## What the task requires
Transcribe exactly the first line of the listing below and each line that follows it, ending with the line that contains "AgCaCuY [F-43m, cubic]", and omit the remainder.

## Supplied data
§
Bi3CuHf2 [P-4m2, tetragonal] by GGA-PBEsol => density of states within about 0.4 eV of the Fermi level 0.580 states/eV per atom
AgCaCuY [F-43m, cubic] by r2SCAN+SOC => density of states within about 0.4 eV of the Fermi level 0.670 states/eV per atom
In3La5O [Fmmm, orthorhombic], Zn_In center (9-fold site), 1 out of 12 by r²SCAN (remark: doubtful: the average over energy may be far from the value at the Fermi level itself, and can even change the other way) => density of states within about 0.4 eV of the Fermi level 0.843 states/eV per atom
NbO4Ti [Pmma, orthorhombic], V_Nb^0 center, 24-site supercell by optB88-vdW => density of states within about 0.4 eV of the Fermi level 0.182 states/eV per atom, spin polarisation near the Fermi level -71.92 %, net spin moment of the cell 1 μB, largest spin moment on one atom 0.401 μB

[DFT-PBEsol] orthorhombic TiNiSi, P = 3 GPa: electronic DOS in a window of about ±0.4 eV centered on the Fermi energy = 0.521 states/eV per atom
[DFT (LDA)] trigonal GeY2Sb2Te7 (P3m1), (0001) biaxial strain, ε = -3%: average volume per atom = 29.4 A^3/atom
[DFT (r2SCAN)] In8P3As5 (Pm), Pm order with 50% unlike pairs: calculated bandgap = 0.39 eV
[hybrid DFT (HSE06)] CrFeBr6, nanosheet, strained +1.6% along both in-plane axes (remark: not the ground state): largest atomic spin magnetic moment = 4.032 Bohr magnetons
[DFT-PBE] monoclinic Cd3AlGaSnO8 (Cm), (010) biaxial strain, ε = +1%: electron band mass = 0.17 m_e
[LDA (VWN)] cubic Cr4CN3 (Pm-3m), P = 7.5 GPa: electronic DOS in a window of about ±0.2 eV centered on the Fermi energy = 0.868 states/eV per atom, spin polarisation in the vicinity of the Fermi level = 20.83 %, largest atomic spin magnetic moment = 1.600 Bohr magnetons
[PET-OMat-S (machine-learned potential)] alpha-CsPbI3 (Pm-3m) (remark: without LO-TO splitting): top zone-centre optical mode = 61 cm^-1
[PET-OMat-S (machine-learned potential)] cubic ordered Ga0.75Al0.25N (P-43m), (110) biaxial strain, ε = +1%: average volume per atom = 11.6 A^3/atom
[PBE+D3(BJ)] monoclinic SnZnO2 (Pm), P = 8 GPa: average volume per atom = 13.4 A^3/atom
[DFT (r2SCAN)] TiWSi4 (F222), +1.6% biaxial strain in the (001) plane: calculated bandgap = 0.00 eV
[GFN1-xTB (tight binding)] rhombohedral GeBi2Te4 (R-3m), (0001) biaxial strain, ε = -2%: energy difference ΔE with respect to the unstrained lattice = 4.366 meV/atom, mean in-plane stress σ_∥ (positive = tensile) = -1.240 GPa
[DFT (r2SCAN)] tetragonal ordered In0.5Sc0.5N (I-42d): calculated minimum vertical band gap = 2.768 eV
[RPBE] hexagonal Hg3AsSe4I (P6_3mc) (remark: doubtful: the k-points may have missed a band edge, or a crossing of bands): electron band mass = 0.23 m_e
[PBE+D3(BJ)] trigonal GeSSe (P-3m1): lowest ω_opt(Γ) (< 0 if imaginary) = 28.99 cm^-1
[DFT-PBE] tetragonal HfSiO4 (P-42_1m), P = 2.5 GPa: electron band mass = 1.56 m_e
[DFT-PBEsol] K2LaNdO4 (I-4m2): calculated bandgap = 0.32 eV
Calculated properties

Q: What does DFT-HSE06 give for ZrPd7 (space group Fm-3m) (at 3 GPa)?
A: The theoretical band gap is 0.0 eV.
§
## Task answer
Bi3CuHf2 [P-4m2, tetragonal] by GGA-PBEsol => density of states within about 0.4 eV of the Fermi level 0.580 states/eV per atom
AgCaCuY [F-43m, cubic] by r2SCAN+SOC => density of states within about 0.4 eV of the Fermi level 0.670 states/eV per atom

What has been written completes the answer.